### EXERCISE OBJECTIVE:
Give back an exact copy of the lines in the records below, from the line that has "Task: estimate the DD-RSH-CAM+SOC" through the line that has "Task: estimate the rVV10", and nothing besides.

### DATA EXTRACTS:

=====

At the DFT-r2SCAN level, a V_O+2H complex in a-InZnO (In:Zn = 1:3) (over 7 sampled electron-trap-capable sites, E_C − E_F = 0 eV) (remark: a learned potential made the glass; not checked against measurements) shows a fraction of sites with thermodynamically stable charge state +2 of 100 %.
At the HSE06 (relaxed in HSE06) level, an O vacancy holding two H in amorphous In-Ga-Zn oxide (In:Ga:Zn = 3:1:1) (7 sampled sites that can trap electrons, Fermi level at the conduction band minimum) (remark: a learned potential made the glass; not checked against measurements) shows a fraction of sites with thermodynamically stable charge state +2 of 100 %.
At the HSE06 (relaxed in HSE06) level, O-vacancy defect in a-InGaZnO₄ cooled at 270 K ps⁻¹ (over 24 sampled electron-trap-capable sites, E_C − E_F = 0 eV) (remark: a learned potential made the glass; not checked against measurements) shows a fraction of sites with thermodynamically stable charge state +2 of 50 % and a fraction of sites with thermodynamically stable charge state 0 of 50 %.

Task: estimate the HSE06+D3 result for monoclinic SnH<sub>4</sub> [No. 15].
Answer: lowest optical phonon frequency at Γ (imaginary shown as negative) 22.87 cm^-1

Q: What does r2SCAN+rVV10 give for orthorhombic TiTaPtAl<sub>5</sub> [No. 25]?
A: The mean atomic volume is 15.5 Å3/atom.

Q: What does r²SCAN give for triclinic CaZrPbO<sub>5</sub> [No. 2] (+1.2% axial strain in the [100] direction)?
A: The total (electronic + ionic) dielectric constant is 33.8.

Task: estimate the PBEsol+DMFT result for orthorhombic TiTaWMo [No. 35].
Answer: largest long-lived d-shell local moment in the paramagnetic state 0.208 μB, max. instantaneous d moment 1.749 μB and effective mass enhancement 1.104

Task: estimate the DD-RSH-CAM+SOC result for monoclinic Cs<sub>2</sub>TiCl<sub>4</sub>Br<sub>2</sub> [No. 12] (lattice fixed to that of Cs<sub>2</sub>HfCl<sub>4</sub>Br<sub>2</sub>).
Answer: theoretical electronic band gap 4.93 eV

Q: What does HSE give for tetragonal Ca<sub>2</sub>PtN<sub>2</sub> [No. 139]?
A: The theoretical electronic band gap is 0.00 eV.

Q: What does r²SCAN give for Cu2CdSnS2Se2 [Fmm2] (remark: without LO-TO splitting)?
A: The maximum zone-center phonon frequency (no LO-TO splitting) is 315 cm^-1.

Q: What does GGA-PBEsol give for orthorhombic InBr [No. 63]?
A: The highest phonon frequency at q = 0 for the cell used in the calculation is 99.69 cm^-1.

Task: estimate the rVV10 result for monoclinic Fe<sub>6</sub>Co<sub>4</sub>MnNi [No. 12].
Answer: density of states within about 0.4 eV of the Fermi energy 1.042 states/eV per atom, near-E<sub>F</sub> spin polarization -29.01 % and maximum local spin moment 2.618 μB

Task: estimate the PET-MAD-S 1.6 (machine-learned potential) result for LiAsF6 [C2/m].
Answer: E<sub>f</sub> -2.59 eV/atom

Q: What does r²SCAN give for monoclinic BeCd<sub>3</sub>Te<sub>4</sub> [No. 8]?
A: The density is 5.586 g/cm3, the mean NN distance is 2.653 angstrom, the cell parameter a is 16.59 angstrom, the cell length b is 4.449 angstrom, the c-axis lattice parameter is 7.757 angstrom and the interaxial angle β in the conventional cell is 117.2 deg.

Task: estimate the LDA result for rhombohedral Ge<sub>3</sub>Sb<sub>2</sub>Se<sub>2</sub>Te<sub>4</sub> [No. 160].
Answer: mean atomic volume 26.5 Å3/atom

=====

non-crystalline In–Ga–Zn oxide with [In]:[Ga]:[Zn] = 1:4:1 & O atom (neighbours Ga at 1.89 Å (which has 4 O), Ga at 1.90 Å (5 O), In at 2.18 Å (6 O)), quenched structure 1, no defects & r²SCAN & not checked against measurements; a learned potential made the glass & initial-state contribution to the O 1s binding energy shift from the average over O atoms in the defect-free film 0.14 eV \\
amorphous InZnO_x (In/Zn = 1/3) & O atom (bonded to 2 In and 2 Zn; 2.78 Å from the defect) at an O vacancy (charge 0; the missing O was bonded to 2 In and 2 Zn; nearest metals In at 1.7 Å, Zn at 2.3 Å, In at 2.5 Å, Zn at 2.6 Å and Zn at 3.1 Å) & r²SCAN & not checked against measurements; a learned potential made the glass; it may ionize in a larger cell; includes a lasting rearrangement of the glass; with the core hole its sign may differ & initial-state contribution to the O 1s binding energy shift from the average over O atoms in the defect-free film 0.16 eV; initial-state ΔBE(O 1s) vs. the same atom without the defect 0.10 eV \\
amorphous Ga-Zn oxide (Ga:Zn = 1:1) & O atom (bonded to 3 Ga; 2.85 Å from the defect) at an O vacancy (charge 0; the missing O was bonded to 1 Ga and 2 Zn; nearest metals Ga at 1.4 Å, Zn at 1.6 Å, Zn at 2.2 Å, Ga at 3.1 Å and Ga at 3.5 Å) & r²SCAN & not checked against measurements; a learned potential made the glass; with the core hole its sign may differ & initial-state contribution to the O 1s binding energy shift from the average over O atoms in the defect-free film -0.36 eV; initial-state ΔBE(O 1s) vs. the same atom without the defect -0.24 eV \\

=====

### REPLY:
Task: estimate the DD-RSH-CAM+SOC result for monoclinic Cs<sub>2</sub>TiCl<sub>4</sub>Br<sub>2</sub> [No. 12] (lattice fixed to that of Cs<sub>2</sub>HfCl<sub>4</sub>Br<sub>2</sub>).
Answer: theoretical electronic band gap 4.93 eV

Q: What does HSE give for tetragonal Ca<sub>2</sub>PtN<sub>2</sub> [No. 139]?
A: The theoretical electronic band gap is 0.00 eV.

Q: What does r²SCAN give for Cu2CdSnS2Se2 [Fmm2] (remark: without LO-TO splitting)?
A: The maximum zone-center phonon frequency (no LO-TO splitting) is 315 cm^-1.

Q: What does GGA-PBEsol give for orthorhombic InBr [No. 63]?
A: The highest phonon frequency at q = 0 for the cell used in the calculation is 99.69 cm^-1.

Task: estimate the rVV10 result for monoclinic Fe<sub>6</sub>Co<sub>4</sub>MnNi [No. 12].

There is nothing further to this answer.